* DESCRIPTION OF THE TASK
Transcribe the full listing with no word altered.

** RECORD EXCERPTS follows **

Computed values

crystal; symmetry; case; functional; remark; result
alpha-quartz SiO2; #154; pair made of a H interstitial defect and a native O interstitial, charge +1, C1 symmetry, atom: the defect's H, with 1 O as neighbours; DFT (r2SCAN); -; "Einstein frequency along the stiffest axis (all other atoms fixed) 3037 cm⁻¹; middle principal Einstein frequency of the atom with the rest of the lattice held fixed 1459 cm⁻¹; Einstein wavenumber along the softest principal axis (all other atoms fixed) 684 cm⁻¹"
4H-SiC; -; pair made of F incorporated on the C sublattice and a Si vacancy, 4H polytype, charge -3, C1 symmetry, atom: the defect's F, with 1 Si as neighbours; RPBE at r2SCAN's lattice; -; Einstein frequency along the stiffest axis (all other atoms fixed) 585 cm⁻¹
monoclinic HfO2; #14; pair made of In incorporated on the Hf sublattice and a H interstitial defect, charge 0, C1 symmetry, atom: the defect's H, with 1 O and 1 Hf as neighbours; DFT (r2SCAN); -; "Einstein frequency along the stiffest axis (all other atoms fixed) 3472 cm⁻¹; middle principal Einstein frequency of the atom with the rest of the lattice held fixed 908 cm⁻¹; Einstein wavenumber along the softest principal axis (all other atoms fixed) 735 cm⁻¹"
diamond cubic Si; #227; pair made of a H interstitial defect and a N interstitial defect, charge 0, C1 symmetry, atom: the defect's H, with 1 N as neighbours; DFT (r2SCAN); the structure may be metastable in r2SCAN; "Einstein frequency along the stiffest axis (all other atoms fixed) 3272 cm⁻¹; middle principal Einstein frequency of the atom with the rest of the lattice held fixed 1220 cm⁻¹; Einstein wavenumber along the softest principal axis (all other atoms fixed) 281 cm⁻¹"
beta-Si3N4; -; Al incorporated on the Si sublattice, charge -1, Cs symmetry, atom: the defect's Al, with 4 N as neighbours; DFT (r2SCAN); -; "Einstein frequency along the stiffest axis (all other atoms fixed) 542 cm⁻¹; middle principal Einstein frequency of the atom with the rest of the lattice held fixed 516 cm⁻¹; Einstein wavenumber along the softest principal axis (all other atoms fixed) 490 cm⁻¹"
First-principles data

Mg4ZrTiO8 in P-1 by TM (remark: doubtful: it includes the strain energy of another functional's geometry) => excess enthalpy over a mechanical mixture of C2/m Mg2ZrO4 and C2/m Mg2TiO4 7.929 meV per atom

** End of RECORD EXCERPTS **

* RESPONSE FOR THIS EXERCISE
Computed values

crystal; symmetry; case; functional; remark; result
alpha-quartz SiO2; #154; pair made of a H interstitial defect and a native O interstitial, charge +1, C1 symmetry, atom: the defect's H, with 1 O as neighbours; DFT (r2SCAN); -; "Einstein frequency along the stiffest axis (all other atoms fixed) 3037 cm⁻¹; middle principal Einstein frequency of the atom with the rest of the lattice held fixed 1459 cm⁻¹; Einstein wavenumber along the softest principal axis (all other atoms fixed) 684 cm⁻¹"
4H-SiC; -; pair made of F incorporated on the C sublattice and a Si vacancy, 4H polytype, charge -3, C1 symmetry, atom: the defect's F, with 1 Si as neighbours; RPBE at r2SCAN's lattice; -; Einstein frequency along the stiffest axis (all other atoms fixed) 585 cm⁻¹
monoclinic HfO2; #14; pair made of In incorporated on the Hf sublattice and a H interstitial defect, charge 0, C1 symmetry, atom: the defect's H, with 1 O and 1 Hf as neighbours; DFT (r2SCAN); -; "Einstein frequency along the stiffest axis (all other atoms fixed) 3472 cm⁻¹; middle principal Einstein frequency of the atom with the rest of the lattice held fixed 908 cm⁻¹; Einstein wavenumber along the softest principal axis (all other atoms fixed) 735 cm⁻¹"
diamond cubic Si; #227; pair made of a H interstitial defect and a N interstitial defect, charge 0, C1 symmetry, atom: the defect's H, with 1 N as neighbours; DFT (r2SCAN); the structure may be metastable in r2SCAN; "Einstein frequency along the stiffest axis (all other atoms fixed) 3272 cm⁻¹; middle principal Einstein frequency of the atom with the rest of the lattice held fixed 1220 cm⁻¹; Einstein wavenumber along the softest principal axis (all other atoms fixed) 281 cm⁻¹"
beta-Si3N4; -; Al incorporated on the Si sublattice, charge -1, Cs symmetry, atom: the defect's Al, with 4 N as neighbours; DFT (r2SCAN); -; "Einstein frequency along the stiffest axis (all other atoms fixed) 542 cm⁻¹; middle principal Einstein frequency of the atom with the rest of the lattice held fixed 516 cm⁻¹; Einstein wavenumber along the softest principal axis (all other atoms fixed) 490 cm⁻¹"
First-principles data

Mg4ZrTiO8 in P-1 by TM (remark: doubtful: it includes the strain energy of another functional's geometry) => excess enthalpy over a mechanical mixture of C2/m Mg2ZrO4 and C2/m Mg2TiO4 7.929 meV per atom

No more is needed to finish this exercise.